§ **Work to be completed**: Make an exact copy of every entry.

§ **Source records**:
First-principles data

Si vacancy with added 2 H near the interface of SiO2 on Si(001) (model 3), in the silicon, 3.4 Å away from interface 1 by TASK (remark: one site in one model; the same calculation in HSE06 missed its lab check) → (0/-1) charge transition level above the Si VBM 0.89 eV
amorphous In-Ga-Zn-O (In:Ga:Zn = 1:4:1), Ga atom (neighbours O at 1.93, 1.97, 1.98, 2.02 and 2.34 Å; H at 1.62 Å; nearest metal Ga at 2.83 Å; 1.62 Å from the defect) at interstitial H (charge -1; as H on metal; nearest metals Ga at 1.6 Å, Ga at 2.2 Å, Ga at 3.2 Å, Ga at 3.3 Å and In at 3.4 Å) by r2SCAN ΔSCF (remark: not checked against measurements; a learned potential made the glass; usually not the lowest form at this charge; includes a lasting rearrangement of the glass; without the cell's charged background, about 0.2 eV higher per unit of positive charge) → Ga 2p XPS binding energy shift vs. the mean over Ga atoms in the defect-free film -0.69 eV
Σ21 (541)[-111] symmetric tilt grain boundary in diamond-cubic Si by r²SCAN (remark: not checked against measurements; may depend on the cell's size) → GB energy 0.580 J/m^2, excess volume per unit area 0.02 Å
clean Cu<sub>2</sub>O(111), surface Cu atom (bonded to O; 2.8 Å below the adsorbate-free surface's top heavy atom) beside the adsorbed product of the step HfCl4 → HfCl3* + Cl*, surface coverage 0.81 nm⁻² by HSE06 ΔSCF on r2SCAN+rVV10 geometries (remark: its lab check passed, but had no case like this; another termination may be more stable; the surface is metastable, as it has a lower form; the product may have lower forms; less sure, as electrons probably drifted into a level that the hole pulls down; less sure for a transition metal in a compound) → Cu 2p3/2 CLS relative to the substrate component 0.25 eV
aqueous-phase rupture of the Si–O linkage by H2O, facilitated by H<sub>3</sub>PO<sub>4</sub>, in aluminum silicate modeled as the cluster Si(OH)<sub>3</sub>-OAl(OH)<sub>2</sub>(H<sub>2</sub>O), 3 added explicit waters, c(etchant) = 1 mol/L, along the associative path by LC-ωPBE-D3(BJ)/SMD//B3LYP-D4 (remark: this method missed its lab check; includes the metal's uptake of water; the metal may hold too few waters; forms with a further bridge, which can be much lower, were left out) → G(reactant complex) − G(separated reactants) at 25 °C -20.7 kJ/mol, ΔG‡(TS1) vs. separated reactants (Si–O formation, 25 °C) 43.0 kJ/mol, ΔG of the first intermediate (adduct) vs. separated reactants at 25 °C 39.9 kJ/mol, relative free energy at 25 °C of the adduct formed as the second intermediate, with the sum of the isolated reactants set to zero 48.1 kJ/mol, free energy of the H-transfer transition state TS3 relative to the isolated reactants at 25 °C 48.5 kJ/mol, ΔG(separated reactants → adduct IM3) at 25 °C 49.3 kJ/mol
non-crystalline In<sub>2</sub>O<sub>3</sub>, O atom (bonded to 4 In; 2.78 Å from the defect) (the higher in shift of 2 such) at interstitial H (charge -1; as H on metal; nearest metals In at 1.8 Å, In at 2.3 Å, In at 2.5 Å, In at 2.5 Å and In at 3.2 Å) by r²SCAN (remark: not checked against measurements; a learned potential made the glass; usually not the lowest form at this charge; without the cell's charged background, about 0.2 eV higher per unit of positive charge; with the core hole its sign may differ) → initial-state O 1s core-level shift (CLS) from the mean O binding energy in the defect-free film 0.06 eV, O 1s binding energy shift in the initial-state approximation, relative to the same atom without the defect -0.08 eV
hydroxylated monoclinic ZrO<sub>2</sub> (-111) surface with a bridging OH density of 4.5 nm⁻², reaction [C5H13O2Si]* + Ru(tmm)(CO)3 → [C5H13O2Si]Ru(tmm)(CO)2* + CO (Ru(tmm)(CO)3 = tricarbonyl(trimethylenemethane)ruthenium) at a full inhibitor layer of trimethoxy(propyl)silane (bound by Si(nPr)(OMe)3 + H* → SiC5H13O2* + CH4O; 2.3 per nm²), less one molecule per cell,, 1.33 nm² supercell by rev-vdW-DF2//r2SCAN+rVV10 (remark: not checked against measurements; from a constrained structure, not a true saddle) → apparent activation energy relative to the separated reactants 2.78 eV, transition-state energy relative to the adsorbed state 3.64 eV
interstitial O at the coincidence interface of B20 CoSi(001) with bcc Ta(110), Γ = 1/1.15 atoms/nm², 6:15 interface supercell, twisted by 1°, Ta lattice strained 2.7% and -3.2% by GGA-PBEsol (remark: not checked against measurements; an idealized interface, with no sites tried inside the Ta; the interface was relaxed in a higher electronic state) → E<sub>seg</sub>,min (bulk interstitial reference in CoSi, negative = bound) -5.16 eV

§ **Solution to the problem**:
First-principles data

Si vacancy with added 2 H near the interface of SiO2 on Si(001) (model 3), in the silicon, 3.4 Å away from interface 1 by TASK (remark: one site in one model; the same calculation in HSE06 missed its lab check) → (0/-1) charge transition level above the Si VBM 0.89 eV
amorphous In-Ga-Zn-O (In:Ga:Zn = 1:4:1), Ga atom (neighbours O at 1.93, 1.97, 1.98, 2.02 and 2.34 Å; H at 1.62 Å; nearest metal Ga at 2.83 Å; 1.62 Å from the defect) at interstitial H (charge -1; as H on metal; nearest metals Ga at 1.6 Å, Ga at 2.2 Å, Ga at 3.2 Å, Ga at 3.3 Å and In at 3.4 Å) by r2SCAN ΔSCF (remark: not checked against measurements; a learned potential made the glass; usually not the lowest form at this charge; includes a lasting rearrangement of the glass; without the cell's charged background, about 0.2 eV higher per unit of positive charge) → Ga 2p XPS binding energy shift vs. the mean over Ga atoms in the defect-free film -0.69 eV
Σ21 (541)[-111] symmetric tilt grain boundary in diamond-cubic Si by r²SCAN (remark: not checked against measurements; may depend on the cell's size) → GB energy 0.580 J/m^2, excess volume per unit area 0.02 Å
clean Cu<sub>2</sub>O(111), surface Cu atom (bonded to O; 2.8 Å below the adsorbate-free surface's top heavy atom) beside the adsorbed product of the step HfCl4 → HfCl3* + Cl*, surface coverage 0.81 nm⁻² by HSE06 ΔSCF on r2SCAN+rVV10 geometries (remark: its lab check passed, but had no case like this; another termination may be more stable; the surface is metastable, as it has a lower form; the product may have lower forms; less sure, as electrons probably drifted into a level that the hole pulls down; less sure for a transition metal in a compound) → Cu 2p3/2 CLS relative to the substrate component 0.25 eV
aqueous-phase rupture of the Si–O linkage by H2O, facilitated by H<sub>3</sub>PO<sub>4</sub>, in aluminum silicate modeled as the cluster Si(OH)<sub>3</sub>-OAl(OH)<sub>2</sub>(H<sub>2</sub>O), 3 added explicit waters, c(etchant) = 1 mol/L, along the associative path by LC-ωPBE-D3(BJ)/SMD//B3LYP-D4 (remark: this method missed its lab check; includes the metal's uptake of water; the metal may hold too few waters; forms with a further bridge, which can be much lower, were left out) → G(reactant complex) − G(separated reactants) at 25 °C -20.7 kJ/mol, ΔG‡(TS1) vs. separated reactants (Si–O formation, 25 °C) 43.0 kJ/mol, ΔG of the first intermediate (adduct) vs. separated reactants at 25 °C 39.9 kJ/mol, relative free energy at 25 °C of the adduct formed as the second intermediate, with the sum of the isolated reactants set to zero 48.1 kJ/mol, free energy of the H-transfer transition state TS3 relative to the isolated reactants at 25 °C 48.5 kJ/mol, ΔG(separated reactants → adduct IM3) at 25 °C 49.3 kJ/mol
non-crystalline In<sub>2</sub>O<sub>3</sub>, O atom (bonded to 4 In; 2.78 Å from the defect) (the higher in shift of 2 such) at interstitial H (charge -1; as H on metal; nearest metals In at 1.8 Å, In at 2.3 Å, In at 2.5 Å, In at 2.5 Å and In at 3.2 Å) by r²SCAN (remark: not checked against measurements; a learned potential made the glass; usually not the lowest form at this charge; without the cell's charged background, about 0.2 eV higher per unit of positive charge; with the core hole its sign may differ) → initial-state O 1s core-level shift (CLS) from the mean O binding energy in the defect-free film 0.06 eV, O 1s binding energy shift in the initial-state approximation, relative to the same atom without the defect -0.08 eV
hydroxylated monoclinic ZrO<sub>2</sub> (-111) surface with a bridging OH density of 4.5 nm⁻², reaction [C5H13O2Si]* + Ru(tmm)(CO)3 → [C5H13O2Si]Ru(tmm)(CO)2* + CO (Ru(tmm)(CO)3 = tricarbonyl(trimethylenemethane)ruthenium) at a full inhibitor layer of trimethoxy(propyl)silane (bound by Si(nPr)(OMe)3 + H* → SiC5H13O2* + CH4O; 2.3 per nm²), less one molecule per cell,, 1.33 nm² supercell by rev-vdW-DF2//r2SCAN+rVV10 (remark: not checked against measurements; from a constrained structure, not a true saddle) → apparent activation energy relative to the separated reactants 2.78 eV, transition-state energy relative to the adsorbed state 3.64 eV
interstitial O at the coincidence interface of B20 CoSi(001) with bcc Ta(110), Γ = 1/1.15 atoms/nm², 6:15 interface supercell, twisted by 1°, Ta lattice strained 2.7% and -3.2% by GGA-PBEsol (remark: not checked against measurements; an idealized interface, with no sites tried inside the Ta; the interface was relaxed in a higher electronic state) → E<sub>seg</sub>,min (bulk interstitial reference in CoSi, negative = bound) -5.16 eV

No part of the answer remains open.